Your task is to transcribe the entries below exactly, from their first line down to the line containing "O 9.093 2.713 1.621", and to stop there.

(Record extracts begins)

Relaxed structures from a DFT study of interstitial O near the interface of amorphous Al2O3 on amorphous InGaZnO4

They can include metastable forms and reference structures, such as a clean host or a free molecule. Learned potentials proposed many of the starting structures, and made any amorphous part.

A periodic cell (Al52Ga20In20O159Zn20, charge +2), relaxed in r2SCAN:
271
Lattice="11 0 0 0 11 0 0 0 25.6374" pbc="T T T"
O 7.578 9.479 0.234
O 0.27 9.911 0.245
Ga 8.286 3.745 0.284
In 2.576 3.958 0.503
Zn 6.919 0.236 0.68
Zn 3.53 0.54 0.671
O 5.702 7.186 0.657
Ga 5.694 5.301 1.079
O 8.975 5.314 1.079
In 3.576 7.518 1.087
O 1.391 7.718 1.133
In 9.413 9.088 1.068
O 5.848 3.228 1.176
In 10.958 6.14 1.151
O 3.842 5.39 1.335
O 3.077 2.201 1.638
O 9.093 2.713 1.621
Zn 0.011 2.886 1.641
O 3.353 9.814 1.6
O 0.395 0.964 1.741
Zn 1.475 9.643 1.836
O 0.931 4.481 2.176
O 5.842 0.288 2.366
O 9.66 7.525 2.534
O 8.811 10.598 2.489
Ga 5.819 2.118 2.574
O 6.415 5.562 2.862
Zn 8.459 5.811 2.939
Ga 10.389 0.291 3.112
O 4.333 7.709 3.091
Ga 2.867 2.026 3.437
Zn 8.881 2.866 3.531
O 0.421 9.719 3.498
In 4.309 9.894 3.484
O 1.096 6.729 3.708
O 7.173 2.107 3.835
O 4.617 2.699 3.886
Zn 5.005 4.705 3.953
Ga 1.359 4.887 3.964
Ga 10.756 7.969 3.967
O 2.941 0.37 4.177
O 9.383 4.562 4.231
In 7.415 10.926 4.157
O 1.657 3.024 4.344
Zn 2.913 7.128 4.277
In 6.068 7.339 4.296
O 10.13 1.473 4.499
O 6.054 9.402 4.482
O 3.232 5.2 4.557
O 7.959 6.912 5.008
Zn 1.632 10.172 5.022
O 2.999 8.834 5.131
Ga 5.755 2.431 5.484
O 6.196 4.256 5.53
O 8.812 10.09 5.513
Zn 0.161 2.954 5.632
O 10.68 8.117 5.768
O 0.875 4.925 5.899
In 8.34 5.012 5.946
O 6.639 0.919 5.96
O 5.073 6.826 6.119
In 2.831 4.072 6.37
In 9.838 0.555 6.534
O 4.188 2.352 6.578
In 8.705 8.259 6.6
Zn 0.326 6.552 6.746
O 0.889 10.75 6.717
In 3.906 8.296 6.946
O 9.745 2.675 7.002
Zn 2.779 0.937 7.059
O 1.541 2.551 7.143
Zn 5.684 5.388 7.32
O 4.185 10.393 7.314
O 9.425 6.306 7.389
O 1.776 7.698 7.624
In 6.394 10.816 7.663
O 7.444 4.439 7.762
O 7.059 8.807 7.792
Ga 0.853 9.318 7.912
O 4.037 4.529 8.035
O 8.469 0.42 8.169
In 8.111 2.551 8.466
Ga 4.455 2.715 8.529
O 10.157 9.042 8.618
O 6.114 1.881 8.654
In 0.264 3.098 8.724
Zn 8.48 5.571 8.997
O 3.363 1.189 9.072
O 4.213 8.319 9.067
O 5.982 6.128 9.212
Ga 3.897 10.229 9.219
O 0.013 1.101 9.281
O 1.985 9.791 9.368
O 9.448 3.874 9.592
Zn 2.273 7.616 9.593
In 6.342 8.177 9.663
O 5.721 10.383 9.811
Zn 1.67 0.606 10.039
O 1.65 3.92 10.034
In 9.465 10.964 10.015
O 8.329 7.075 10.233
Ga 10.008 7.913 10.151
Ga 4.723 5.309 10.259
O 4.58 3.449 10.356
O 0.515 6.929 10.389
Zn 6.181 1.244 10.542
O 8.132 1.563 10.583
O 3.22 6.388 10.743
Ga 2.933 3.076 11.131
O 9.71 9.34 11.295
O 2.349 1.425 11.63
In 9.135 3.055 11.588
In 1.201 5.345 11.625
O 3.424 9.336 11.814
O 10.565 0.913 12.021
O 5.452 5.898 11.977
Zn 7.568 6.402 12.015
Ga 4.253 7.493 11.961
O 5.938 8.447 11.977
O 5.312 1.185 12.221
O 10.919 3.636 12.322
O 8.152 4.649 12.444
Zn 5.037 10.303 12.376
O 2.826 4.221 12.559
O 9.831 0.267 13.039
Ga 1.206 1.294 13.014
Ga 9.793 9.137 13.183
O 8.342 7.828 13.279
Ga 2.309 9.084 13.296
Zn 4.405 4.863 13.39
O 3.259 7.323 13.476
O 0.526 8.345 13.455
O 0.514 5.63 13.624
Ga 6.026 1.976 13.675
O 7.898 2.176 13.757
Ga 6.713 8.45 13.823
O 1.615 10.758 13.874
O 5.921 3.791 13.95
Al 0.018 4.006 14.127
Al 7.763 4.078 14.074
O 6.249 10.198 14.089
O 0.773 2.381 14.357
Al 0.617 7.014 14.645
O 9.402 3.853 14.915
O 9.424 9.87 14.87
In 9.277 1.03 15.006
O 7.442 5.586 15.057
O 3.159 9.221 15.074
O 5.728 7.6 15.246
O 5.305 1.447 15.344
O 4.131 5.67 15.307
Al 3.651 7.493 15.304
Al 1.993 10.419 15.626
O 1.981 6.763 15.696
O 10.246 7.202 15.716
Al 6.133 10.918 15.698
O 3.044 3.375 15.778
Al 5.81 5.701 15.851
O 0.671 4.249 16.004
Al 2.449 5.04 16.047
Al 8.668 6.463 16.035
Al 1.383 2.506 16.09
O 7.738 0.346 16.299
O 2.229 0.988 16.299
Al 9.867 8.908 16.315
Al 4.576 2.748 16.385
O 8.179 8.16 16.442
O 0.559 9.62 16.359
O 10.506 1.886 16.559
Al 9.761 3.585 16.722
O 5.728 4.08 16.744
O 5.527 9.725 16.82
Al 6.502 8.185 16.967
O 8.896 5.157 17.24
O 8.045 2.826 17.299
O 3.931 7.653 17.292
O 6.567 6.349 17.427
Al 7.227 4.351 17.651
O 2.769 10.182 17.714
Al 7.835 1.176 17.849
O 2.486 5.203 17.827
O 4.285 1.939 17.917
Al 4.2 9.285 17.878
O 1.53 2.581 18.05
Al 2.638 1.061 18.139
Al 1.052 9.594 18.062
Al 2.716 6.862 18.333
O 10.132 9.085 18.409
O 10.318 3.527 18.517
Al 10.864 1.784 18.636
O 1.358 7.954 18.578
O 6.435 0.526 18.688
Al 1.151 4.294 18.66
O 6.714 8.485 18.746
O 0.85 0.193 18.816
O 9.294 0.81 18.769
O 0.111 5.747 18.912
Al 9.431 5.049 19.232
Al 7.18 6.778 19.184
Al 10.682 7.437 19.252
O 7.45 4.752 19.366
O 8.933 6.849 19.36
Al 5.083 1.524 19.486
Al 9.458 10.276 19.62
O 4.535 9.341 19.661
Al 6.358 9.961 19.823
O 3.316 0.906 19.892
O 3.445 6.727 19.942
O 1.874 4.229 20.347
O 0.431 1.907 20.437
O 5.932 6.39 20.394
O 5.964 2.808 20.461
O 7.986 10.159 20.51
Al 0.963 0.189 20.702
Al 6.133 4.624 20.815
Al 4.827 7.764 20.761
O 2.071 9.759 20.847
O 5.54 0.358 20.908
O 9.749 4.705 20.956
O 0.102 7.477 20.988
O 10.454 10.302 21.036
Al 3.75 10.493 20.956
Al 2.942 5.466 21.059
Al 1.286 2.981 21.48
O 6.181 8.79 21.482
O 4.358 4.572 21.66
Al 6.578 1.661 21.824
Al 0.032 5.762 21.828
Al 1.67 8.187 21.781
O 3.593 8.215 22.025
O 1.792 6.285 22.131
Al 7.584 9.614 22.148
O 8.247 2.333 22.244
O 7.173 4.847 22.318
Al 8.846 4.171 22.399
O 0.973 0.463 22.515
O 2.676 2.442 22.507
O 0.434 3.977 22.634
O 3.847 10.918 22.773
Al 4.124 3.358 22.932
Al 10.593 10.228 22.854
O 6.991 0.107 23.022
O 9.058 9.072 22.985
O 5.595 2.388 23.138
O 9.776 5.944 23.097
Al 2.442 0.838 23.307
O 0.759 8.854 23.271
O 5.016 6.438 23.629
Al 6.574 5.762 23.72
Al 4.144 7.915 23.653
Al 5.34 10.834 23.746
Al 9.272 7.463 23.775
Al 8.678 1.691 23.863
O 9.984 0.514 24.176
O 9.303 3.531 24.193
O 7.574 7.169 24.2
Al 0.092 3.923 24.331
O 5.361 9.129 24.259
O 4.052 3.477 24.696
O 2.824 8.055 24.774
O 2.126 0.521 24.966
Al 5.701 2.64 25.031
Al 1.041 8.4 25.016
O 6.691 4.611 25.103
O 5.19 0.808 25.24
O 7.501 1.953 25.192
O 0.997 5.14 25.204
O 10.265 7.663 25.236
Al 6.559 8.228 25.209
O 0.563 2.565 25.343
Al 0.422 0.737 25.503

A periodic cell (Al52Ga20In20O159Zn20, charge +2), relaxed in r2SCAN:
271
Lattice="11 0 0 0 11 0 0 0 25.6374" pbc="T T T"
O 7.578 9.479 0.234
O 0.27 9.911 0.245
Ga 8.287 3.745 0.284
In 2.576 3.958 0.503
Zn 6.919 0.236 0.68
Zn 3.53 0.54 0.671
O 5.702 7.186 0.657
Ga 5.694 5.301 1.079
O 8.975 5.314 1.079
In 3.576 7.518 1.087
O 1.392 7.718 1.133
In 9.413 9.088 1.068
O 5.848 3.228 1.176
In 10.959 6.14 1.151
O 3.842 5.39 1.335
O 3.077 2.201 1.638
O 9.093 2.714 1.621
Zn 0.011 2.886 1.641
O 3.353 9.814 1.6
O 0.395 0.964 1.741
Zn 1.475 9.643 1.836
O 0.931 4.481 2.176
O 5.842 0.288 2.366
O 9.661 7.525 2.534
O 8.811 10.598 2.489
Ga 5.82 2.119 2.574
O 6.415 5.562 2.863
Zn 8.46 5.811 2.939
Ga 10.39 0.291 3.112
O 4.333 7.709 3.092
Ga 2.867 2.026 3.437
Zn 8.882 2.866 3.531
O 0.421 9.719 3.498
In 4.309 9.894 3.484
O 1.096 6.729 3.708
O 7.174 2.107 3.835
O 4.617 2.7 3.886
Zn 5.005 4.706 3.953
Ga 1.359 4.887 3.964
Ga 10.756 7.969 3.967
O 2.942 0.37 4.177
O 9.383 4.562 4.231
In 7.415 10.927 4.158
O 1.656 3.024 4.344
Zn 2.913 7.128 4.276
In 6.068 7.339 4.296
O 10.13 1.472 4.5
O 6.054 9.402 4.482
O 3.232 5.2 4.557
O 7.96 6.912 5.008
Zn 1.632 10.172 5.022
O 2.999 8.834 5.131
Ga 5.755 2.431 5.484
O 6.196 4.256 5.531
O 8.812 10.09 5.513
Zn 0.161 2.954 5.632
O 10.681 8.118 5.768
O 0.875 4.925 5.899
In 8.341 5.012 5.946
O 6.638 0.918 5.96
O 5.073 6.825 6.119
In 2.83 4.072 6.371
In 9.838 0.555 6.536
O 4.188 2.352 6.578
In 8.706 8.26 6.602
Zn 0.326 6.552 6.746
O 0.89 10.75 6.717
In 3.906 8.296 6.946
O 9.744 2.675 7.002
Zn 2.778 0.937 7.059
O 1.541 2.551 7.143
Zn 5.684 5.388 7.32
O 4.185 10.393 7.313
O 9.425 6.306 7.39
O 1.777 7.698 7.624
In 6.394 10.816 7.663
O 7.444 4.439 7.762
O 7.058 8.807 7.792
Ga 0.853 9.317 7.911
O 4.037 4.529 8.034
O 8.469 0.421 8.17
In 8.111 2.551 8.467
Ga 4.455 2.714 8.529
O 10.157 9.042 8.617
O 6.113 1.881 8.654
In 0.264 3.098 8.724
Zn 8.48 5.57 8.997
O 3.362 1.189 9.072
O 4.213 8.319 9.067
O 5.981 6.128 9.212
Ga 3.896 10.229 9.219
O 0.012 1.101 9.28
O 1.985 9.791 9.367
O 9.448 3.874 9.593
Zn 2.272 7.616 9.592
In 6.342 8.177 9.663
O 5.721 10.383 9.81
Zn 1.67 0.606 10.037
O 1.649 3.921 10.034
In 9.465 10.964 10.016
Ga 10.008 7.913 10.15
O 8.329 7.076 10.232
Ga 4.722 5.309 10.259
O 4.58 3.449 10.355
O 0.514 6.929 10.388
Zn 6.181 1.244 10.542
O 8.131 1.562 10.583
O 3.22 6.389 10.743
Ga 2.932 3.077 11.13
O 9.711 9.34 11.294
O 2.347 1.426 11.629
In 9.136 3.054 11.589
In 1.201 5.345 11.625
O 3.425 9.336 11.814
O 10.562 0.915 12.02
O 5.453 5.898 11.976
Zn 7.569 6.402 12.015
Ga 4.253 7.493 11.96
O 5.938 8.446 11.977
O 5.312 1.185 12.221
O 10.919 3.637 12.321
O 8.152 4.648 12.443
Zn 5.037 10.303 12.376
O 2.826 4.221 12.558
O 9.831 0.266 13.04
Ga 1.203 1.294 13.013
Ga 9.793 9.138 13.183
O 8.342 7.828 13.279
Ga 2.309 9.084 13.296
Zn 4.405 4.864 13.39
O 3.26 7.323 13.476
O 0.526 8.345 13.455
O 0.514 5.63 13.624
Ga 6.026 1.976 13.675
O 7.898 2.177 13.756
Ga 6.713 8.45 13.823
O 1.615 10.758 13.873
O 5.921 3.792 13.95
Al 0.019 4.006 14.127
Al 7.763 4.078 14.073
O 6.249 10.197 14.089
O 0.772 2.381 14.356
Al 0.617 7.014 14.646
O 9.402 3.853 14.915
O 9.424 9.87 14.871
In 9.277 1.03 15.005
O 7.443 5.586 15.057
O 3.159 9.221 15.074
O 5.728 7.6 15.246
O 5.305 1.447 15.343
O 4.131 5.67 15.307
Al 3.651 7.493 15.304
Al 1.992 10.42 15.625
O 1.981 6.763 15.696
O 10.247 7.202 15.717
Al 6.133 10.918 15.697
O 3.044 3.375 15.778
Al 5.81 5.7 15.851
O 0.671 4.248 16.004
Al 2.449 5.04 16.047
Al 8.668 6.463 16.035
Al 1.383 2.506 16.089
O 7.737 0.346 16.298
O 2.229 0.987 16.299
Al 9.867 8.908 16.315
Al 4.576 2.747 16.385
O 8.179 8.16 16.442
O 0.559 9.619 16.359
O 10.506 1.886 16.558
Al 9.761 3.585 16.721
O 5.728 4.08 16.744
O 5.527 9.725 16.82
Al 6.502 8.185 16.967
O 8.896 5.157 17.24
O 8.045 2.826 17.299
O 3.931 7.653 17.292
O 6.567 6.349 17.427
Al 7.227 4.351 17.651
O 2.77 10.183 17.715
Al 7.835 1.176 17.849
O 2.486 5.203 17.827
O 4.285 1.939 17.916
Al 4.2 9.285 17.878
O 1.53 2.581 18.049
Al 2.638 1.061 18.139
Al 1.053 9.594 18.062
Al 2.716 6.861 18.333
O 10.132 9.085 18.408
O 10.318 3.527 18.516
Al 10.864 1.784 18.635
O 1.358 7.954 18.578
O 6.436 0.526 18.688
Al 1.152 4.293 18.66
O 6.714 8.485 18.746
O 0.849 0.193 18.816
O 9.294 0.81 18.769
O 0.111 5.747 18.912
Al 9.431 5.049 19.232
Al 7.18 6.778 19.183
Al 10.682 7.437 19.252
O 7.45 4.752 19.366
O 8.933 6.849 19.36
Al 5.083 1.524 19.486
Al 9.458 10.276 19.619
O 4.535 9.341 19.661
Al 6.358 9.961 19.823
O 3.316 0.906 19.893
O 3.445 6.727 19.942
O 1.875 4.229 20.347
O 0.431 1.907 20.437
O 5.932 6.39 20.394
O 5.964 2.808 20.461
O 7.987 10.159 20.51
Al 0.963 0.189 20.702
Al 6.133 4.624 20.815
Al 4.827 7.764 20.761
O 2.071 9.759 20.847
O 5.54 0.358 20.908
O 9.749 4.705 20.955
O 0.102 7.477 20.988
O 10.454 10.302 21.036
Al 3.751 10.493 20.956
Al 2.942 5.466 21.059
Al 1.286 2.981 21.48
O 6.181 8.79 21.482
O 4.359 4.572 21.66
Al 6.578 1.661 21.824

(Record extracts ends)

§ Answer to this task
Relaxed structures from a DFT study of interstitial O near the interface of amorphous Al2O3 on amorphous InGaZnO4

They can include metastable forms and reference structures, such as a clean host or a free molecule. Learned potentials proposed many of the starting structures, and made any amorphous part.

A periodic cell (Al52Ga20In20O159Zn20, charge +2), relaxed in r2SCAN:
271
Lattice="11 0 0 0 11 0 0 0 25.6374" pbc="T T T"
O 7.578 9.479 0.234
O 0.27 9.911 0.245
Ga 8.286 3.745 0.284
In 2.576 3.958 0.503
Zn 6.919 0.236 0.68
Zn 3.53 0.54 0.671
O 5.702 7.186 0.657
Ga 5.694 5.301 1.079
O 8.975 5.314 1.079
In 3.576 7.518 1.087
O 1.391 7.718 1.133
In 9.413 9.088 1.068
O 5.848 3.228 1.176
In 10.958 6.14 1.151
O 3.842 5.39 1.335
O 3.077 2.201 1.638
O 9.093 2.713 1.621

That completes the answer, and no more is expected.